WHAT IS REQUIRED » Once the line containing "Task: estimate the ML-r²SCAN+rVV10" has been written out, stop; until then, restate each line of the entries below word for word from the first.

[Saved data entries]

--*--

Values estimated by a neural network

1. Pm-3m TlBr(100) on F-43m BeS(100), fit 2: ML-r2SCAN+rVV10 (remark: this method failed a lab check) separation work 0.42 J/m^2
2. tetragonal Pr2InGe2(110) [P4/mbm]: ML-RPBE work function φ 3.23 eV
3. tetragonal NdYSc2O6 [P4_2mc]: ML-DFT-r2SCAN enthalpy of formation -3.79 eV per atom
4. Pt8Cu7Zn3 [Cmmm]: ML-vdW-DF-cx predicted E_g 0.00 eV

Task: estimate the ML-r²SCAN+rVV10 result for ZnSnSbP [I2_12_12_1] (temperature: 300).
Answer: r2SCAN-BTE orientationally averaged lattice thermal conductivity at 300 K in the isotopically pure limit 14.1 W/(m K)

Q: What does ML-r²SCAN give for Sr2CaPaF11 [P-3m1] (at 300 K)?
A: The isotopically pure lattice thermal conductivity is 1.88 W/(m K).

Task: estimate the ML-r²SCAN result for BaTaGa2Se2S4 [Pc].
Answer: r2SCAN-BTE orientationally averaged lattice thermal conductivity at 300 K in the isotopically pure limit 0.81 W/(m K)

Q: What does ML-r²SCAN+rVV10 give for Sr3ZrSe5 [Ima2] (T = 300 K)?
A: The isotopically pure lattice thermal conductivity is 0.96 W/(m K).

Properties predicted by machine learning for possibly hypothetical materials

| compound | space group | method | phonon zero-point energy E_ZP [meV atom⁻¹] |
|---|---|---|---|
| SiAsSe | C2/m | ML-r2SCAN+rVV10 | 40.5 |
| Co13Si3Pd3Pt2 | F222 | ML-DFT (r2SCAN) | 37.5 |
Neural-network predictions for known or invented materials (not first-principles results):

Ti6NiRu5 in Ama2 / ML-r²SCAN / formation energy with spin-orbit coupling -0.7 eV/atom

melt-quenched amorphous Si0.11Sb0.51Te0.11Se0.27; ML-r2SCAN with HSE06's shift (remark: a learned potential made the glass; this method failed a lab check); estimated Tauc gap 0.56 eV
melt-quenched amorphous In0.42Mg0.43Ga0.08W0.07O1.39; ML-r2SCAN with HSE06's shift (remark: a learned potential made the glass; this method failed a lab check); estimated Tauc gap 3.25 eV
potassium copper vanadium oxide (K2CuV2O7) (P-421m); ML-r2SCAN (remark: without LO-TO splitting); top optical phonon 965 cm-1
melt-quenched amorphous As0.55Se0.32S0.13; ML-r2SCAN with HSE06's shift (remark: a learned potential made the glass; this method failed a lab check); estimated Tauc gap 1.42 eV
Cu (001)/Ga2O3 (01−12) (corundum type) interface; ML-r2SCAN+rVV10 with HSE06 band edges; electron barrier 1.34 eV
TiAl(101) on Co-ended CoSi(111) (FeSi structure); ML-r2SCAN+rVV10 (remark: this method failed a lab check); work of separation 3.70 J/m²
ZnO (zinc monoxide) (P63mc), Mn-on-Zn substitution, in the growth regime where the defect forms most readily; ML-r2SCAN with HSE06 band edges (remark: further charges may be stable); formation energy with Fermi level in mid gap -0.17 eV
amorphous Si48Te28Se24; ML-r2SCAN (remark: a learned potential made the glass); static dielectric constant 9.4
MgFePtRhO6 (P21); ML-HSE06; electronic permittivity 6.60
V2AlC/AlN (10-10) Schottky contact; ML-r2SCAN with HSE06 band edges (remark: this method failed a lab check); electron barrier 2.61 eV
melt-quenched amorphous Al0.57Hf0.26Ti0.09Nb0.08O1.755; ML-r2SCAN (remark: a learned potential made the glass); static dielectric constant 13.9
Zn2As2O7 (zinc pyroarsenate) (Pnma), (100) face, from the bulk band edges; ML-r2SCAN; ionization energy 8.05 eV
sodium copper titanium oxide (Na3CuTi2O6) (C2/m); ML-r2SCAN+U; estimated band gap 1.79 eV
Ni2AuZn8 (C2/m); ML-r2SCAN; plasma frequency 6.45 eV
zinc tin fluoride (Zn2SnF6) (Pmc21); ML-r2SCAN; hole mass 2.71 m_e
La4NiSi5O18 (P1); ML-HSE06; estimated band gap 1.91 eV
LaOF (100) [P4/nmm]/Ba3In2O6 (001) [I4/mmm] heterostructure; ML-r2SCAN+rVV10 with HSE06 band edges; valence offset (film less substrate) -0.62 eV
Sn5PoTe4 (R3m), Te-site vacancy; ML-r2SCAN+rVV10 with HSE06 band edges (remark: further charges may be stable); transition level above valence band (+1/0) 0.09 eV
HgCd2Se3 (Cc), Li on Hg's site; ML-HSE06 (remark: further charges may be stable); transition level above valence band (0/-1) 0.01 eV
Mg4InPTe4 (Imm2), carriers: holes; ML-HSE06 with spin-orbit coupling where it matters, averaged at 300 K, over all directions; mean hole mass in HSE06 0.73 mₑ
ScPdAl4Sb (P4/mmm); ML-r2SCAN; plasma frequency 4.44 eV
tungsten platinum silicide (W4Pt7Si2) (Pbam), (101) face; ML-r2SCAN; work function 5.04 eV
cobalt magnesium rhenium oxide (CoMgReO4) (Cmcm), Pd-on-Mg substitution; ML-DD-RSH-CAM (remark: further charges may be stable); transition level above valence band (+1/0) 1.41 eV
Cu2CdSnSeS3 (Cm); ML-r2SCAN+rVV10 (remark: without LO-TO splitting); top optical phonon 336 cm-1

--*--

ANSWER SPACE »
Values estimated by a neural network

1. Pm-3m TlBr(100) on F-43m BeS(100), fit 2: ML-r2SCAN+rVV10 (remark: this method failed a lab check) separation work 0.42 J/m^2
2. tetragonal Pr2InGe2(110) [P4/mbm]: ML-RPBE work function φ 3.23 eV
3. tetragonal NdYSc2O6 [P4_2mc]: ML-DFT-r2SCAN enthalpy of formation -3.79 eV per atom
4. Pt8Cu7Zn3 [Cmmm]: ML-vdW-DF-cx predicted E_g 0.00 eV

Task: estimate the ML-r²SCAN+rVV10 result for ZnSnSbP [I2_12_12_1] (temperature: 300).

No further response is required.